• HOW TO COMPLETE THIS TASK: Report how many lines in the entries below have the word "neutral" in them, and give no other words.

---------- INFORMATION SUPPLIED ----------

When Mg3Pd (P63cm) is calculated with r2SCAN+D3(BJ)-ATM, the density of electronic states g(E) within roughly 0.4 eV on either side of the Fermi level is 0.408 states/eV per atom.
When ScMoB2(010) surface (Amm2) (4.9 Å film) is calculated with r2SCAN, the surface energy σ is 3.25 J m⁻².
When a neutral Cu-on-Ni antisite (5-fold site) in Ca2Ni3CuGa4 (P-4m2) (30-atom cell, from the pure elements) is calculated with r2SCAN+rVV10, the formation energy is 0.31 eV.
When LaRh2P2(100) surface (P4/nmm) (10.4 Å film) is calculated with HSE06 (remark: doubtful: it includes the strain energy of another functional's geometry), the surface energy σ is 1.07 J m⁻².
We ran r2SCAN on a Bi-for-Sn substitution (BiSn) (next to 2 S and 4 Se) in Pb4Sn2S3Se3 (P1) (1 in 4) (remark: doubtful: it includes the strain energy of another functional's geometry) and found that its substitution energy is 0.65 eV.
We ran PBEsol on IrPt2(10-10) surface (P-3m1) (21.5 Å film) and found that its surface energy σ is 2.29 J m⁻².
When Ga3N2P (P3m1) is calculated with LDA (remark: doubtful: it includes the strain energy of another functional's geometry), the enthalpy of formation is -0.44 eV atom⁻¹.
When a neutral Sr vacancy in Sr2Ag5Ga3 (P-4m2) (30-atom cell, from the pure elements) is calculated with BEEF-vdW (remark: doubtful: it includes the strain energy of another functional's geometry), the formation energy is 2.60 eV.
When InMnVF6(11-20) surface (P312) (11.0 Å film) is calculated with HISS, the CBM depth below vacuum is 2.98 eV.
We ran r2SCAN on LaRu2GeSi (I4mm) and found that its cell parameter a is 4.264 Å and its c-axis lattice parameter is 10.08 Å.
When a slab model of the (101) surface of TaAl6 (about 8 Å thick ({771} on the underlying cubic axes), with Ga for the outermost Al) is calculated with HSEsol, the vacuum work function is 4.12 eV.
When HgAlGaSe2Te2 (C2) is calculated with optB86b-vdW, the calculated band gap is 0.99 eV.
We ran PBEsol on Pb2FeBiO6(010) surface (C2/m) (8.5 Å film) (remark: not the ground state) and found that its vacuum work function is 5.31 eV.
We ran r2SCAN+D3(BJ)-ATM+SOC on KICl2(001) surface (C2/c) (8.7 Å film) and found that its CBM depth below vacuum is 3.95 eV.
When V4Cr (R-3m) is calculated with vdW-DF2, the density of electronic states g(E) within roughly 0.4 eV on either side of the Fermi level is 1.354 states/eV per atom.
When Ir2InO6(11-20) surface (P-31m) (5.1 Å film) is calculated with PBEsol, the density of electronic states g(E) within roughly 0.2 eV on either side of the Fermi level is 0.681 states/eV per atom, the spin polarisation of the electronic states near the Fermi level is -3.13 % and the largest atomic spin magnetic moment is 0.209 μB.
We ran PBEsol on MoRhP (Pnma) and found that its density of electronic states g(E) within roughly 0.4 eV on either side of the Fermi level is 0.488 states/eV per atom.
We ran BLYP on a neutral Hg monovacancy (VHg) in NaBaHgSb (F-43m) (32-atom cell, from the pure elements) and found that its formation energy is 0.70 eV.
We ran HSE06 on CsRbSr2Cl6 (Cmmm) and found that its ρ is 2.851 g/cm3, its avg. NN distance rNN is 2.999 Å, its cell parameter a is 11.08 Å, its unit-cell parameter b is 11.09 Å, its c-axis lattice parameter is 5.747 Å and its average nearest-neighbor distance around Cs (CN = 8) is 3.721 Å.
We ran PBEsol on a neutral S monovacancy (VS) (site 1 of 2) in SrCu2GeS4 (P3221) (24-atom cell, from the pure elements) and found that its formation energy is 2.01 eV.
When RuIr (Pmma) is calculated with HSE06, the density of electronic states g(E) within roughly 0.2 eV on either side of the Fermi level is 0.720 states/eV per atom and the average Fermi velocity is 6.150 10⁵ m/s.
We ran r2SCAN+rVV10 on the (001) surface of Co2Ge (P4/nmm) (5.8 Å film) and found that its vacuum work function is 4.68 eV.
We ran WC on Co3Pd3HfGe4 (Pm) (remark: doubtful: it includes the strain energy of another functional's geometry) and found that its mixing energy relative to Co6HfGe4 and Pd6HfGe4 in the P-6m2 structure is 50.03 meV atom⁻¹.
When a Pd-for-Ca substitution (PdCa) in K2NiF4-type Ca2SiO4 (25% Pd) is calculated with r2SCAN (remark: doubtful), the calculated largest eigenvalue gap in the neighborhood of the Fermi level is 2.312 eV.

----------

• REPLY: 4